**How to complete this task:** The required lines are those that contain "formation"; pull them out of the data and copy them.

**Supplied data:**
Sc2Ta2AlFeTe5O6 [P-31m] by ML-r²SCAN+rVV10 → predicted VBM–CBM gap 0.00 eV
amorphous Ga10As66Te24 by ML-r²SCAN+rVV10 (remark: a learned potential made the glass) → formation energy E_f 0.03 eV per atom
Sc3CuSi2 [Pnma] by ML-r²SCAN+rVV10 → enthalpy of formation -0.70 eV per atom
amorphous B58Si42 oxynitride with 57% N by ML-r²SCAN+rVV10 (remark: a learned potential made the glass) → formation energy E_f -1.64 eV per atom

**Response to this task:**
amorphous Ga10As66Te24 by ML-r²SCAN+rVV10 (remark: a learned potential made the glass) → formation energy E_f 0.03 eV per atom
Sc3CuSi2 [Pnma] by ML-r²SCAN+rVV10 → enthalpy of formation -0.70 eV per atom
amorphous B58Si42 oxynitride with 57% N by ML-r²SCAN+rVV10 (remark: a learned potential made the glass) → formation energy E_f -1.64 eV per atom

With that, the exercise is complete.